• **INSTRUCTIONS TO FOLLOW**: Could you print every line from the first one of the records below through the line containing "ML-r2SCAN+rVV10 predicts that", with both included and nothing else?

═══ EXTRACTED MATERIAL ═══

{"formula": "amorphous germanium-selenium-sulfur (17 at.% Ge, 3 at.% Se and 80 at.% S)", "xc": "ML-r2SCAN+rVV10", "remark": "a learned potential made the glass", "mass density [g/cc]": 2.42}
{"formula": "amorphous Bi62Pb28Ni10 oxide", "xc": "ML-r2SCAN+rVV10", "remark": "a learned potential made the glass", "mass density [g/cc]": 8.16}
{"formula": "amorphous Zn-Al-O (cation ratio Zn:Al = 63:37)", "xc": "ML-r2SCAN+rVV10", "remark": "a learned potential made the glass", "mass density [g/cc]": 4.46}
{"formula": "amorphous Si32Ti32Ca27Al9 oxide", "xc": "ML-r2SCAN+rVV10", "remark": "a learned potential made the glass", "mass density [g/cc]": 3.06}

ML-DFT (r2SCAN) gives TaZn10 (Fd-3m) a modulus of rigidity of 57 GPa.
ML-r2SCAN+rVV10 with HSE06 band edges predicts that a P interstitial in B6AsP5 (P3m1) (growth conditions most conducive to defect formation) (remark: further charges may be stable) has an energy of defect formation with the Fermi level at the gap centre of 6.99 eV.
ML-r2SCAN+rVV10 predicts that bilayer VAsTe3 (remark: this method failed a lab check) has a work of separation of 0.317 J/m^2.
ML-r2SCAN+U+rVV10 predicts that zinc dibromide (R-3m) has a K0 of 25.8 GPa.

# A fitted model's guesses for possibly hypothetical materials

ML-r2SCAN, without spin-orbit coupling, over all directions gives Rb2MoOCl5 (space group I4mm) a m_e* of 6.0 mₑ.

ML-r2SCAN+U predicts that CaLa2RhO6 (space group P21/c) has a m_e* of 10.6 mₑ.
ML-HSE06 predicts that a Sb substitutional on As in ScAsO3 (#167) (remark: further charges may be stable) has a charge-state transition level (−/0) referenced to the VBM of 3.48 eV.
ML-r2SCAN with HSE06 band edges gives a Fe substitutional on Ga in GaAl2P3 (#9) (remark: further charges may be stable) a charge-state transition level (−/0) referenced to the VBM of 1.25 eV.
Neural-network predictions for real and hypothetical materials (not first-principles results):

Mg₂Si₂C₂O₃(101̄3) slab (P3̄m1) / ML-RPBE / adsorption energy of CO by RPBE -1.16 eV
formula & symmetry & functional & T$_{D}$ [K] \\
\hline
Zr$_{6}$MgSi$_{4}$ & P-6m2 & ML-DFT-r2SCAN & 435 \\
RuAg2 & Immm & ML-DFT-r2SCAN & 279 \\
Sc3MgNi2 & P4/mmm & ML-DFT-r2SCAN & 387 \\
Cd$_{2}$Ca$_{3}$Sr$_{3}$Ge$_{3}$P$_{8}$ & P-1 & ML-DFT-r2SCAN & 335 \\
MnYCa$_{2}$S$_{5}$ & Cmc2$_{1}$ & ML-DFT-r2SCAN & 309 \\
Ru$_{4}$InP$_{3}$ & P4/mmm & ML-DFT-r2SCAN & 406 \\
Mg$_{8}$Al$_{21}$CuGe$_{28}$Pd$_{15}$ & F-43m & ML-DFT-r2SCAN & 331 \\
TlZnHf$_{2}$ & P4/mmm & ML-DFT-r2SCAN & 229 \\
Te2Zr3Mg2 & C2/m & ML-DFT-r2SCAN & 266 \\
MgCaMnCo$_{2}$ & P4/mmm & ML-DFT-r2SCAN & 365 \\
Ga$_{3}$La & I4/mmm & ML-DFT-r2SCAN & 303 \\
Zr$_{5}$Ru$_{3}$Er$_{2}$ & Ibam & ML-DFT-r2SCAN & 265 \\
CuHfSi & P-62m & ML-DFT-r2SCAN & 416 \\
Cu$_{2}$Sn$_{3}$O$_{6}$ & C2/c & ML-DFT-r2SCAN & 328 \\
SrBi2O6 & P-31m & ML-DFT-r2SCAN & 308 \\
CdCuAuSiSe$_{4}$ & I-4 & ML-DFT-r2SCAN & 203 \\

A fitted model's guesses for real and hypothetical materials:

We ran an ML model of a learned potential on amorphous silicon magnesium oxynitride (Si0.65Mg0.35O0.913N0.491) and found that its volumetric mass density is 2.7 g/cc.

compound; symmetry; theory; density ρ [g/cm³]
CsBa2Ta3O10; P4/mmm; ML-DFT (r2SCAN); 7.3
Zr2RuO6; P-1; ML-DFT (r2SCAN); 6.2
Lu2 Se3 Te3 Y2; Fddd, orthorhombic; ML-r2SCAN+rVV10; 6.2
HfP2S8; C2/m; ML-r2SCAN+rVV10; 3.2
Cr1 O8 V1 Y2; F222, orthorhombic; ML-DFT (r2SCAN); 4.3
P2 Ra1 Sr2; P-3m1, trigonal; ML-r2SCAN+rVV10; 4.3
Sr3Ta3Sn; Cmcm; ML-DFT (r2SCAN); 7.4
Ba3 Ir4 Zn4; Immm, orthorhombic; ML-DFT (r2SCAN); 10
Br2 Er2 Pb1; R-3m, rhombohedral; ML-HSE06+D3; 8.0
HfMgIn13PdAu9; R3m; ML-DFT (r2SCAN); 11
K2 Mg1 S4 Si1; I-42m, tetragonal; ML-hybrid DFT (HSE06); 2.2
Al3 As8 B9 N4; Cm, monoclinic; ML-r2SCAN+rVV10; 4.0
Compound  Space group  System  Theory  Remark  Result
bcc tantalum  -  dilute Co solute  ML-r2SCAN  -  enthalpy of dissolution of the solute from its elemental form 0.29 eV
Mg₅Zn₆Cd₄Te₁₅  Cc  (010) surface, from the bulk band edges  ML-HSE06  -  IP 5.84 eV
GaP(001) covered by Ti₂Ga  -  -  ML-r2SCAN  -  interfacial energy 0.11 J/m²
Cu4PdF3  P4/mmm  -  ML-r2SCAN  -  bulk modulus K 95 GPa
amorphous Si51La49 oxynitride with 20% N  -  -  ML-r2SCAN  a learned potential made the glass  formation energy per atom -2.96 eV atom⁻¹
Rh₂AsO₆  P4₂/mnm  (001) surface  ML-RPBE  -  RPBE adsorption energy of H -1.29 eV
Sr₅Sb₂P₆SO₁₆  P-1  -  ML-HSE06  -  estimated electronic band gap 2.16 eV
amorphous Si86Y14 oxynitride with 20% N  -  -  ML-r2SCAN  a learned potential made the glass  estimated electronic band gap taking tail states into account 3.78 eV
amorphous SiO2/HfO2 with an oxide layer of 50% Pr and 50% Li  -  -  ML-r2SCAN  a learned potential made the glass; this method failed a lab check; the HfO2 is largely crystalline  Vth change -0.770 V
Cs2ZnP2Se6  P-1  -  ML-r2SCAN+rVV10  -  bulk modulus K 15.9 GPa
Ta5V3Se20  Cm  -  ML-r2SCAN+rVV10  -  bulk modulus K 36.6 GPa
C₈H₇CoNO₅  P-1  -  ML-r2SCAN  without LO-TO splitting  highest-frequency Γ mode without LO–TO splitting 3414 cm^-1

According to ML-r²SCAN, from the Fermi surface, tetragonal Hf4N4Zr (I4/m) has an average plasma frequency of 4.23 eV. At the ML-DFT-r2SCAN level, hexagonal IrSb2Sc6 (P-62m) shows a plasma frequency of 2.00 eV. At the ML-r²SCAN, from the Fermi surface level, trigonal In9Zr2 (P-3m1) shows an average plasma frequency of 4.27 eV. At the ML-DFT-r2SCAN level, YFe6Co6 (Immm) shows a plasma frequency of 4.25 eV.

Learned estimates of DFT results for materials that may not exist:

Q: What does ML-r2SCAN give for Mn3BeP4 [Pm]?
A: The absolute spin polarisation at the Fermi level is 0.0 %.

Q: What does ML-r2SCAN give for Zr3PtAl3 [P-3]?
A: The reflectivity at 633 nm is 53.3 %.

Task: estimate the ML-r2SCAN shifted to the HSE06 gap result for RbSrU2O7 [P4/mmm].
Answer: n⊥c (λ = 589 nm) 2.07

Task: estimate the ML-r2SCAN and r2SCAN+rVV10 result for Be2Al3CuS7 [Fddd].
Answer: R (below Eg) 0.162

Task: estimate the ML-r2SCAN result for Y4Ta15In2Cu3Se26 [Cmmm].
Answer: CIE L* 68.5

Task: estimate the ML-r2SCAN with HSE06 band edges result for Be5Au/In2AsP(001) (remark: this method failed a lab check).
Answer: ΦBp 0.89 eV

Task: estimate the ML-r2SCAN+rVV10 result for a hexagonal Zn(10-10)/cubic InP(110) stack.
Answer: interface dipole Δ -0.19 eV

Task: estimate the ML-r2SCAN result for Al5In3 [P63/mcm].
Answer: imaginary dielectric function ε2 (interband only) at 0.5 eV 238

Q: What does ML-r2SCAN give for a SiAs2O7(11-20) slab [P63/m]?
A: The height of occupied surface states above the valence-band maximum (VBM) is 1.43 eV.

Task: estimate the ML-r2SCAN+rVV10 result for BaMnSn2Se4 [P2/m].
Answer: D_calc 5.69 g/cm³

Task: estimate the ML-r2SCAN result for Sr4Ca2La6Zn9 [Cmcm].
Answer: C12 20 GPa

Task: estimate the ML-r2SCAN result for Fe3BiO6 [R-3] (at 300 K).
Answer: percentage contribution of four-phonon processes to the scattering of heat-carrying phonons 7.4

Q: What does ML-r2SCAN give for Hf9Nb35Sn15Ir2 [R3m]?
A: The lowest plasmon frequency is 18.8 eV.

Task: estimate the ML-r2SCAN result for Ba2Pt6SiSb [C2/m].
Answer: daylight transmission at 10 nm thickness 25.3 %

Q: What does ML-r2SCAN give for Ca2MgAg4Zn3 [P-4m2]?
A: The reflectivity at 633 nm is 84.8 %.

Q: What does ML-r2SCAN+SOC give for Cs2CdSnI6 [R-3]?
A: The r2SCAN-calculated gap including spin-orbit effects is 1.18 eV.

Q: What does ML-r2SCAN give for Ir2KSi [Pmmn]?
A: The Poisson's ratio (μ) is 0.314.

Q: What does ML-r2SCAN give for ZrRh7As2 [I4/mmm]?
A: The reflectivity at 633 nm is 56.9 %.

Task: estimate the ML-r2SCAN result for ordered Ba0.5Ca0.5O [R-3m].
Answer: αe 2.73

Q: What does ML-r2SCAN give for Rh3PtRu2 [Cmmm]?
A: The lowest plasmon frequency is 9.4 eV.

Task: estimate the ML-r2SCAN+rVV10 shifted to the HSE06 gap result for C28H22N8S6 [P-1].
Answer: Abbe value 9.0

Task: estimate the ML-r2SCAN result for Rh5Zn2In [I4/mmm].
Answer: imaginary permittivity ε″ at 633 nm 28.0

Q: What does ML-r2SCAN+U give for SrNiO2 [C2/c]?
A: The ratio of bulk to shear moduli (K/G) is 2.47.

Task: estimate the ML-r2SCAN result for Sc5Al [Cmmm].
Answer: average speed of sound 4.03 km s⁻¹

Estimates, from a fitted model

# ML-estimated bulk modulus [gigapascals]; ML-estimated Debye temperature θ_D [kelvins]; ML-estimated volume per atom [Å³]
BrN = 7.5 117 28
Er0.7Eu0.3VO4 = 132 402 13.5
AlHo3O6 = 162 447 13.0
CF13FeSTa = 14.9 198 15.1
KLi2H5C6S7 = 12.5 237 15.8
LiZr = 47.3 290 21
BiGdO3 = 86 283 15.6
As3EuKO9 = 53 321 14.9
Na2Nb4Se11 = 41.7 192 23
NaZnO2 = 74 414 12.3
C25H23SN = 9.6 296 9.9
Ca3InO6Rh = 142 459 12.5
Se12Zr7 = 41.1 236 24
As4H4IO6P = 19.0 212 15.8
Al2CuHf3S5 = 110 344 17.8
AlCs11F23Tl3 = 28.4 165 22
ClO4Sb3 = 29.6 230 18.4
BaSe0.15S0.85 = 45.7 235 33
EuBaO3 = 102 318 16.5
LaMn3As3 = 63 284 20
N2Ru = 339 709 8.6
In3LiO6 = 138 408 12.0
C2Ca2MgO6 = 89 534 11.5
K3Ta3As2O14 = 74 363 15.3
Dy2Ti2S7 = 87 327 19.8
Al4Ba3S9 = 34.5 254 26
SiAg1.6Na0.4O3 = 87 314 13.3
Fe2O8SrZr2 = 157 502 12.3
Zr2Ga3Mo4C3 (C2/c) = 180 433 14.1
Zn(BH4)2 = 12.9 295 10.4
Zr0.2V0.8 = 141 273 15.7
ClLaO2Pb = 58 227 19.9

Values estimated by a neural network for materials that may not exist:

orthorhombic SnF₂ (tin(II) fluoride) in Pbcn, orthorhombic by ML-r2SCAN (remark: without LO-TO splitting) → top optical phonon 453 cm⁻¹
a-Al₀.₆Ta₀.₂₁Zr₀.₁₉O₁.₈₀₅ by ML-r2SCAN with HSE06's shift (remark: a learned potential made the glass; this method failed a lab check) → predicted Tauc gap 5.1 eV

ML-HSE06 predicts that K₂Ni(H₂As₂O₇)₂·2H₂O (No. 2) has a predicted electronic band gap of 5.3 eV.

Tb4MgIr (F-43m); ML-DFT-r2SCAN (remark: 4f levels left out); estimated band gap: 0.00 eV
Cu2TaPO7 (Cm); ML-r2SCAN+U; estimated band gap: 2.26 eV
ZrPt3Ga2 (R-3m); ML-DFT-r2SCAN; estimated band gap: 0.00 eV
La6Al2SiS14 (P3); ML-DFT-r2SCAN; estimated band gap: 2.50 eV
Cu9Ir2Rh4W8Au (P4/nmm); ML-DFT-r2SCAN; estimated band gap: 0.00 eV
Na4WO5 (P-1); ML-r2SCAN+U; estimated band gap: 4.05 eV
Ag4MnGe3Zn8 (C2/m); ML-r2SCAN+U; estimated band gap: 0.00 eV
TiAg4Ge3As4Se20 (P1); ML-DFT-r2SCAN; estimated band gap: 1.13 eV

# Estimates from a network trained on simulations for known or invented materials (not first-principles results)

We ran ML-DFT (r2SCAN) on LiNi$_2$VS$_4$ (P$\bar{4}$2m, #111) and found that its vib. free energy (600 K) is -108 meV atom⁻¹.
amorphous As39Se51S10 was studied in ML-hybrid DFT (HSE06) (remark: a learned potential made the glass), where its estimated bandgap energy with band tails omitted equals 2.23 eV. amorphous Si0.4Y0.39Al0.21O1.174N0.351 was studied in ML-DFT (r2SCAN) (remark: a learned potential made the glass), where its estimated electronic gap counting tail states equals 3.60 eV. Within ML-hybrid DFT (HSE06), amorphous Si0.72Ta0.17Sc0.11O1.713N0.212 (remark: a learned potential made the glass) is found to have an estimated electronic gap counting tail states of 4.30 eV. amorphous As40Ga17S43 was studied in ML-r2SCAN+D3 (remark: a learned potential made the glass), where its estimated bandgap energy with band tails omitted equals 1.63 eV.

{"formula": "Li10Br8ClF", "sg": "P-1", "xc": "ML-r²SCAN+rVV10 shifted to the HSE06 gap", "birefringence Δn at 589 nm": 0.0046}
{"formula": "GeBrTe", "sg": "C2/m", "xc": "ML-r²SCAN+rVV10 shifted to the HSE06 gap", "birefringence Δn at 589 nm": 0.95}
Surrogate-model predictions for real and hypothetical materials (not first-principles results):

Calculations on amorphous Ge0.9Ti0.1O2 on GaN with ML-r2SCAN with hybrid band edges (remark: a learned potential made the glass; this method failed a lab check) yield a conduction-edge offset (barrier for electrons) of 1.12 eV.

Calculations on CaMgSc4O8 (R3m) with ML-TASK yield an estimated Eg of 5.53 eV.

Calculations on Sr2MgPN (P2_1/m) with ML-r2SCAN yield a hole effective mass of 0.69 m₀.

Calculations on Mn9Fe2N8 (R3m) with ML-r2SCAN yield a mean linear CTE at 300 K of 9.0 ppm/K.

Calculations on a dilute Te dopant in Ag (I4_1/amd) with ML-r2SCAN yield an impurity solution energy relative to its pure element of 0.20 eV.

Calculations on C(111) (Fd-3m)/GaPO4(0001) (P3_121) with ML-r2SCAN+rVV10 with HSE06 band edges yield a band offset VBM(C) − VBM(GaPO4) of 2.13 eV.

Calculations on Fr2H5Se10O5 (Cm) with ML-r2SCAN+rVV10 yield a formation energy per atom of -0.73 eV/atom.

Calculations on La2Pd2S5 (P4_2/m) with ML-HSE06 yield an estimated Eg of 1.71 eV.

With ML-r2SCAN+U, we obtain for CaNi3O4 (Ama2) a shear modulus of 84 GPa.

With ML-r2SCAN+rVV10 with HSE06 band edges, we obtain for the point defect N_Te in Cu2InAlTe4 (I-4) (remark: further charges may be stable) a (0/-) charge transition level above the VBM of 0.03 eV.

With ML-r2SCAN+D3, we obtain for amorphous Se-Ge-S (28 at.% Ge and 23 at.% S, balance Se) (remark: a learned potential made the glass) an energy of formation per atom of -0.18 eV/atom.

Calculations on Pt3Sn(111)/Mo2C(110) (ζ-Fe2N structure) with ML-r2SCAN+rVV10 (remark: this method failed a lab check) yield a work of separation of 3.82 J m⁻².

film of CaCu5-type ThIr5 (0001) on perovskite GdGaO3 (110) by ML-r2SCAN+rVV10 (remark: this method failed a lab check) -> separation work 2.3 J m⁻²
film of C49 ZrSi2 (021) on orthorhombic BaGeO3 (001) by ML-r2SCAN+rVV10 (remark: this method failed a lab check) -> separation work 0.7 J m⁻²
film of tetragonal CuGaSe2 (101) on rhombohedral TlBiS2 (0001), lattice match 2 by ML-r2SCAN+rVV10 (remark: this method failed a lab check) -> separation work 0.3 J m⁻²
Fm-3m HoTe(100) on P-31c Ti6O(0001) by ML-r2SCAN+rVV10 (remark: this method failed a lab check) -> separation work 2.1 J m⁻²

Learned estimates of DFT results for real and hypothetical materials:

When the interface of InAs0.375P0.625 with Al0.5625Ga0.4375Sb, (001) orientation, at the in-plane lattice constant of In0.75Al0.25As is calculated with ML-HSE06 + spin-orbit coupling (remark: this method failed a lab check), the VBO (InAs0.375P0.625 − Al0.5625Ga0.4375Sb) is -0.8 eV.
When In0.6875Al0.3125As/AlAs0.8125P0.1875 on AlAs0.875Sb0.125(001) is calculated with ML-HSE06 + spin-orbit coupling (remark: this method failed a lab check), the VBO (In0.6875Al0.3125As − AlAs0.8125P0.1875) is 0.6 eV.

Mg$_{0.69}$B$_{0.31}$O$_{x}$N$_{y}$ glass (N/(N+O) = 0.24) by ML-r2SCAN+rVV10 (remark: a learned potential made the glass) → density 2.69 g/cm3
NbRh/6H-SiC(000-1) stack by ML-r2SCAN with HSE06 band edges (remark: this method failed a lab check) → electron barrier height 1.04 eV
monoclinic HgMoO$_{4}$ (space group C2/c, monoclinic) by ML-r2SCAN+U → predicted bandgap energy 2.57 eV
Au(111) on a V-terminated VB$_{2}$(0001) substrate by ML-r2SCAN+rVV10 (remark: this method failed a lab check) → work of separation (WoS) 4.10 J/m²
monoclinic Be$_{2}$La$_{2}$O$_{5}$ (space group C2/c, monoclinic), calculated at 300 K by ML-r²SCAN → k$_{L}$ (no isotope scattering) 2.47 W/m-K
orthorhombic Ga$_{2}$GeS$_{4}$ (space group Cccm, orthorhombic) by ML-HSE → high-frequency dielectric constant ε$_{∞}$ 7.84
rhombohedral InRe$_{3}$Y$_{2}$ (space group R-3m, rhombohedral), neutral vacant Re site ($\mathrm{Va_{Re}}$), Re-rich regime by ML-r²SCAN → E$_{f}$ 1.96 eV
V5Si3 on Cd2SeTe(110) by ML-r²SCAN → interface energy 1.54 J/m²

A fitted model's guesses for possibly hypothetical materials:

a-SiO2 with a Zr3Ni overlayer by ML-DFT-r2SCAN (remark: a learned potential made the glass) => unrelaxed Wad 2.88 J/m2
Mg2Sb9Ir3Pt3 (space group Amm2) by ML-DFT-r2SCAN => enthalpy of formation -0.43 eV per atom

═══

• **REPLY**:
{"formula": "amorphous germanium-selenium-sulfur (17 at.% Ge, 3 at.% Se and 80 at.% S)", "xc": "ML-r2SCAN+rVV10", "remark": "a learned potential made the glass", "mass density [g/cc]": 2.42}
{"formula": "amorphous Bi62Pb28Ni10 oxide", "xc": "ML-r2SCAN+rVV10", "remark": "a learned potential made the glass", "mass density [g/cc]": 8.16}
{"formula": "amorphous Zn-Al-O (cation ratio Zn:Al = 63:37)", "xc": "ML-r2SCAN+rVV10", "remark": "a learned potential made the glass", "mass density [g/cc]": 4.46}
{"formula": "amorphous Si32Ti32Ca27Al9 oxide", "xc": "ML-r2SCAN+rVV10", "remark": "a learned potential made the glass", "mass density [g/cc]": 3.06}

ML-DFT (r2SCAN) gives TaZn10 (Fd-3m) a modulus of rigidity of 57 GPa.
ML-r2SCAN+rVV10 with HSE06 band edges predicts that a P interstitial in B6AsP5 (P3m1) (growth conditions most conducive to defect formation) (remark: further charges may be stable) has an energy of defect formation with the Fermi level at the gap centre of 6.99 eV.
ML-r2SCAN+rVV10 predicts that bilayer VAsTe3 (remark: this method failed a lab check) has a work of separation of 0.317 J/m^2.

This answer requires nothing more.